### [Work instructions]
Retype, word for word, every line of the records below starting at the one that contains "Ge 7.066 9.894 12.644" and ending at the one that contains "Ge 0.001 8.484 16.85"; include both of those lines and nothing more.
···
Relaxed structures from a DFT study of a neutral Sb atom on Ge's site in Cl-covered Ge(001)-2×1

They can include metastable forms and reference structures, such as a clean host or a free molecule. Learned potentials proposed many of the starting structures, and made any amorphous part.

A slab (Cl8Ge111H16Sb), relaxed in r2SCAN+rVV10 with the first 32 atoms held:
136
Lattice="11.3144 0 0 0 11.3144 0 0 0 35" pbc="T T F"
H 3.415 0.586 6
H 9.072 0.586 6
H 5.071 2.242 6
H 10.728 2.242 6
H 0.586 3.415 6
H 6.244 3.415 6
H 2.242 5.071 6
H 7.899 5.071 6
H 3.415 6.244 6
H 9.072 6.244 6
H 5.071 7.899 6
H 10.728 7.899 6
H 0.586 9.072 6
H 6.244 9.072 6
H 2.242 10.728 6
H 7.899 10.728 6
Ge 4.243 1.414 7
Ge 9.9 1.414 7
Ge 1.414 4.243 7
Ge 7.072 4.243 7
Ge 4.243 7.072 7
Ge 9.9 7.072 7
Ge 1.414 9.9 7
Ge 7.072 9.9 7
Ge 0 0 8.414
Ge 5.657 0 8.414
Ge 2.829 2.829 8.414
Ge 8.486 2.829 8.414
Ge 0 5.657 8.414
Ge 5.657 5.657 8.414
Ge 2.829 8.486 8.414
Ge 8.486 8.486 8.414
Ge 1.415 1.413 9.822
Ge 7.072 1.415 9.823
Ge 4.245 4.242 9.822
Ge 9.899 4.243 9.82
Ge 1.414 7.072 9.824
Ge 7.072 7.07 9.82
Ge 4.242 9.9 9.822
Ge 9.902 9.899 9.824
Ge 8.486 0.002 11.233
Ge 5.655 2.826 11.237
Ge 11.311 2.827 11.23
Ge 2.831 5.657 11.233
Ge 8.487 5.658 11.232
Ge 0.001 8.486 11.239
Ge 5.655 8.482 11.23
Ge 2.827 11.312 11.235
Ge 1.412 4.24 12.637
Ge 7.073 4.243 12.646
Ge 7.07 9.897 12.636
Ge 4.24 1.41 12.651
Ge 9.904 1.412 12.65
Ge 4.241 7.074 12.651
Ge 9.898 7.069 12.651
Ge 1.415 9.9 12.656
Ge 0.005 0.004 14.071
Ge 2.807 2.816 14.055
Ge 8.49 2.833 14.058
Ge 0.006 5.652 14.055
Ge 5.663 5.661 14.058
Ge 2.834 8.489 14.071
Ge 8.482 8.492 14.054
Ge 5.646 11.291 14.055
Ge 7.087 1.382 15.445
Ge 4.212 4.257 15.446
Ge 1.413 1.41 15.508
Ge 9.929 4.222 15.479
Ge 1.413 7.071 15.473
Ge 7.053 7.1 15.479
Ge 4.24 9.897 15.508
Ge 9.901 9.898 15.473
Ge 5.558 2.728 16.793
Ge 8.579 5.749 16.838
Ge 0.006 2.824 16.939
Ge 2.816 5.653 16.891
Ge 0.007 8.492 16.886
Ge 5.654 8.49 16.939
Ge 2.816 11.3 16.934
Ge 8.482 11.301 16.891
Ge 9.907 1.363 18.325
Sb 7.051 4.221 18.348
Ge 1.429 4.256 18.34
Ge 4.192 7.077 18.325
Ge 1.394 9.879 18.341
Ge 7.086 9.913 18.34
Ge 4.231 1.401 18.357
Ge 9.942 7.112 18.356
Ge 5.682 0.014 19.761
Ge 2.844 2.852 19.761
Ge 0.033 5.679 19.76
Ge 2.782 8.459 19.767
Ge 8.509 8.518 19.76
Ge 11.289 11.267 19.767
Ge 8.55 2.688 19.866
Ge 5.518 5.721 19.865
Ge 1.409 1.406 21.1
Ge 9.924 4.25 21.127
Ge 7.08 7.094 21.127
Ge 4.235 9.894 21.099
Ge 7.047 1.371 21.309
Ge 4.201 4.218 21.309
Ge 1.406 7.065 21.276
Ge 9.895 9.891 21.277
Ge 0.01 2.818 22.503
Ge 8.474 5.645 22.495
Ge 5.648 8.495 22.503
Ge 2.822 11.307 22.485
Ge 5.648 2.818 22.737
Ge 2.804 5.654 22.743
Ge 11.305 8.475 22.724
Ge 8.484 11.289 22.743
Ge 4.168 1.339 24.045
Ge 9.959 1.468 24.043
Ge 7.125 4.295 24.048
Ge 9.829 6.999 24.044
Ge 4.298 7.128 24.042
Ge 1.469 9.954 24.036
Ge 1.345 4.171 24.065
Ge 7.001 9.829 24.065
Ge 0.514 0.508 25.302
Ge 2.3 2.293 25.311
Ge 8.996 3.335 25.303
Ge 10.777 5.124 25.307
Ge 6.165 6.167 25.303
Ge 7.954 7.947 25.307
Ge 3.338 8.998 25.301
Ge 5.123 10.785 25.311
Cl 5.641 0.005 27.329
Cl 2.833 2.811 27.33
Cl 8.457 2.797 27.316
Cl 5.628 5.626 27.315
Cl 11.301 5.656 27.325
Cl 2.796 8.458 27.312
Cl 8.488 8.472 27.324
Cl 11.29 11.282 27.314

A slab (Cl8Ge111H16Sb), relaxed in r2SCAN+rVV10 with the first 32 atoms held:
136
Lattice="11.3144 0 0 0 11.3144 0 0 0 35" pbc="T T F"
H 3.415 0.586 6
H 9.072 0.586 6
H 5.071 2.242 6
H 10.728 2.242 6
H 0.586 3.415 6
H 6.244 3.415 6
H 2.242 5.071 6
H 7.899 5.071 6
H 3.415 6.244 6
H 9.072 6.244 6
H 5.071 7.899 6
H 10.728 7.899 6
H 0.586 9.072 6
H 6.244 9.072 6
H 2.242 10.728 6
H 7.899 10.728 6
Ge 4.243 1.414 7
Ge 9.9 1.414 7
Ge 1.414 4.243 7
Ge 7.072 4.243 7
Ge 4.243 7.072 7
Ge 9.9 7.072 7
Ge 1.414 9.9 7
Ge 7.072 9.9 7
Ge 0 0 8.414
Ge 5.657 0 8.414
Ge 2.829 2.829 8.414
Ge 8.486 2.829 8.414
Ge 0 5.657 8.414
Ge 5.657 5.657 8.414
Ge 2.829 8.486 8.414
Ge 8.486 8.486 8.414
Ge 1.415 1.415 9.826
Ge 7.079 1.402 9.821
Ge 4.244 4.244 9.824
Ge 9.912 4.236 9.818
Ge 1.402 7.078 9.821
Ge 7.071 7.071 9.821
Ge 4.236 9.912 9.818
Ge 9.9 9.9 9.83
Ge 2.826 0.003 11.244
Ge 0.004 2.826 11.244
Ge 5.643 2.801 11.225
Ge 2.801 5.643 11.225
Ge 8.517 5.675 11.219
Ge 5.675 8.516 11.219
Ge 8.492 0 11.251
Ge 0.001 8.492 11.251
Ge 7.174 4.149 12.574
Ge 4.149 7.173 12.574
Ge 4.242 1.404 12.672
Ge 9.916 1.408 12.667
Ge 1.404 4.241 12.672
Ge 9.909 7.072 12.673
Ge 1.408 9.915 12.667
Ge 7.073 9.908 12.673
Ge 0.012 0.012 14.094
Ge 2.798 2.797 14.078
Ge 8.526 2.812 14.11
Sb 5.671 5.671 14.096
Ge 11.312 5.655 14.094
Ge 2.813 8.525 14.11
Ge 8.513 8.513 14.08
Ge 5.655 11.311 14.093
Ge 1.409 1.408 15.544
Ge 7.076 1.41 15.497
Ge 9.914 4.248 15.539
Ge 1.41 7.076 15.497
Ge 4.249 9.914 15.539
Ge 9.917 9.917 15.504
Ge 4.148 4.148 15.597
Ge 7.179 7.178 15.642
Ge 8.494 0.008 16.915
Ge 5.68 2.805 16.942
Ge 2.805 5.681 16.943
Ge 0.008 8.495 16.915
Ge 2.834 0.007 16.972
Ge 0.007 2.834 16.972
Ge 8.525 5.647 17.002
Ge 5.648 8.525 17.002
Ge 4.266 1.428 18.38
Ge 9.886 1.403 18.363
Ge 7.057 4.231 18.374
Ge 1.427 4.267 18.38
Ge 4.23 7.058 18.374
Ge 9.944 7.104 18.381
Ge 1.402 9.887 18.363
Ge 7.104 9.945 18.381
Ge 5.698 0.042 19.801
Ge 8.465 2.804 19.786
Ge 2.868 2.869 19.785
Ge 5.634 5.635 19.788
Ge 0.041 5.698 19.801
Ge 2.803 8.466 19.786
Ge 8.527 8.528 19.785
Ge 11.291 11.292 19.778
Ge 1.421 1.422 21.106
Ge 9.904 4.252 21.114
Ge 7.081 7.082 21.109
Ge 4.251 9.906 21.114
Ge 7.081 1.429 21.3
Ge 4.25 4.252 21.294
Ge 1.427 7.083 21.3
Ge 9.91 9.912 21.29
Ge 2.836 0.01 22.49
Ge 0.009 2.837 22.49
Ge 8.491 5.668 22.495
Ge 5.666 8.493 22.494
Ge 8.497 0.011 22.741
Ge 5.667 2.842 22.745
Ge 2.841 5.668 22.745
Ge 0.009 8.499 22.741
Ge 4.184 1.359 24.043
Ge 9.977 1.49 24.046
Ge 1.358 4.185 24.042
Ge 9.843 7.017 24.044
Ge 7.016 9.844 24.044
Ge 1.489 9.978 24.046
Ge 7.145 4.322 24.051
Ge 4.321 7.146 24.051
Ge 0.534 0.535 25.304
Ge 2.315 2.316 25.302
Ge 9.02 3.363 25.3
Ge 10.802 5.146 25.298
Ge 6.193 6.194 25.31
Ge 7.974 7.976 25.304
Ge 3.362 9.021 25.299
Ge 5.144 10.803 25.297
Cl 0.001 0.004 27.319
Cl 5.676 0.021 27.312
Cl 8.493 2.834 27.317
Cl 2.851 2.853 27.315
Cl 0.022 5.678 27.312
Cl 5.662 5.664 27.326
Cl 2.832 8.493 27.316
Cl 8.512 8.513 27.317

A slab (Cl7Ge111H16Sb), relaxed in r2SCAN+rVV10 with the first 32 atoms held:
135
Lattice="11.3144 0 0 0 11.3144 0 0 0 35" pbc="T T F"
H 3.415 0.586 6
H 9.072 0.586 6
H 5.071 2.242 6
H 10.728 2.242 6
H 0.586 3.415 6
H 6.244 3.415 6
H 2.242 5.071 6
H 7.899 5.071 6
H 3.415 6.244 6
H 9.072 6.244 6
H 5.071 7.899 6
H 10.728 7.899 6
H 0.586 9.072 6
H 6.244 9.072 6
H 2.242 10.728 6
H 7.899 10.728 6
Ge 4.243 1.414 7
Ge 9.9 1.414 7
Ge 1.414 4.243 7
Ge 7.072 4.243 7
Ge 4.243 7.072 7
Ge 9.9 7.072 7
Ge 1.414 9.9 7
Ge 7.072 9.9 7
Ge 0 0 8.414
Ge 5.657 0 8.414
Ge 2.829 2.829 8.414
Ge 8.486 2.829 8.414
Ge 0 5.657 8.414
Ge 5.657 5.657 8.414
Ge 2.829 8.486 8.414
Ge 8.486 8.486 8.414
Ge 1.414 1.414 9.818
Ge 7.072 1.414 9.825
Ge 4.243 4.243 9.824
Ge 9.9 4.243 9.818
Ge 1.414 7.071 9.825
Ge 7.072 7.071 9.818
Ge 4.243 9.9 9.818
Ge 9.9 9.9 9.824
Ge 2.828 0 11.226
Ge 8.486 -0.001 11.238
Ge 0 2.828 11.226
Ge 5.657 2.829 11.238
Ge 2.829 5.657 11.238
Ge 8.485 5.657 11.226
Ge 0 8.485 11.238
Ge 5.657 8.485 11.226
Ge 4.237 1.409 12.644
Ge 9.905 1.419 12.644
Ge 1.409 4.237 12.644
Ge 7.076 4.248 12.644
Ge 4.248 7.076 12.644
Ge 9.894 7.066 12.644
Ge 1.419 9.905 12.644
Ge 7.066 9.894 12.644
Ge 0.007 0.007 14.058
Ge 2.821 2.821 14.057
Ge 8.492 2.835 14.055
Ge 11.306 5.649 14.056
Ge 5.664 5.664 14.058
Ge 2.835 8.492 14.055
Ge 8.478 8.478 14.057
Ge 5.649 11.306 14.055
Ge 7.07 1.414 15.445
Ge 4.242 4.242 15.449
Ge 1.414 7.07 15.446
Ge 9.899 9.9 15.448
Ge 1.414 1.414 15.492
Ge 9.899 4.242 15.49
Ge 7.072 7.072 15.493
Ge 4.242 9.899 15.49
Ge 8.484 0.001 16.849
Ge 0.001 8.484 16.85
Ge 2.829 -0.001 16.913
Ge -0.001 2.829 16.913
Ge 5.657 2.826 16.852
Ge 2.826 5.657 16.852
Ge 8.487 5.656 16.914
Ge 5.655 8.487 16.914
Ge 4.266 1.435 18.298
Ge 9.876 1.39 18.294
Ge 7.048 4.217 18.295
Ge 1.435 4.266 18.298
Ge 4.217 7.048 18.295
Ge 9.928 7.091 18.295
Ge 1.39 9.876 18.294
Ge 7.091 9.928 18.295
Ge 5.688 0.033 19.718
Ge 8.455 2.796 19.709
Ge 2.857 2.857 19.707
Ge 5.623 5.623 19.704
Ge 0.034 5.688 19.718
Ge 2.796 8.455 19.709
Ge 8.519 8.519 19.696
Ge 11.281 11.282 19.707
Ge 1.411 1.412 21.028
Ge 9.896 4.241 21.034
Ge 7.074 7.074 21.009
Ge 4.24 9.896 21.035
Ge 7.075 1.418 21.222
Ge 4.239 4.239 21.208
Ge 1.418 7.075 21.222
Ge 9.896 9.897 21.208
Ge 11.311 2.822 22.411
Ge 8.479 5.671 22.399
Ge 5.67 8.48 22.399
Ge 2.822 11.311 22.411
Ge 5.659 2.84 22.665
Ge 2.84 5.659 22.665
Ge 11.305 8.488 22.665
Ge 8.488 11.305 22.665
Ge 4.181 1.348 23.952
Ge 9.967 1.471 23.971
Ge 1.348 4.18 23.952
Ge 7.112 4.364 23.954
Ge 9.818 7.002 23.957
Ge 4.364 7.112 23.954
Ge 7.001 9.818 23.957
Ge 1.471 9.967 23.971
Ge 0.534 0.534 25.23
Ge 2.315 2.315 25.2
Ge 8.984 3.357 25.175
Ge 10.779 5.124 25.198
Ge 7.949 7.949 25.233
Ge 3.358 8.984 25.175
Ge 5.124 10.779 25.198
Sb 6.05 6.05 25.72
Cl 2.881 2.881 27.203
Cl 8.415 2.889 27.205
Cl 11.287 5.642 27.226
Cl 2.889 8.414 27.205
Cl 8.645 8.646 27.16
Cl 5.642 11.286 27.226
Cl 0.045 0.045 27.266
···
### [Finished task]
Ge 7.066 9.894 12.644
Ge 0.007 0.007 14.058
Ge 2.821 2.821 14.057
Ge 8.492 2.835 14.055
Ge 11.306 5.649 14.056
Ge 5.664 5.664 14.058
Ge 2.835 8.492 14.055
Ge 8.478 8.478 14.057
Ge 5.649 11.306 14.055
Ge 7.07 1.414 15.445
Ge 4.242 4.242 15.449
Ge 1.414 7.07 15.446
Ge 9.899 9.9 15.448
Ge 1.414 1.414 15.492
Ge 9.899 4.242 15.49
Ge 7.072 7.072 15.493
Ge 4.242 9.899 15.49
Ge 8.484 0.001 16.849
Ge 0.001 8.484 16.85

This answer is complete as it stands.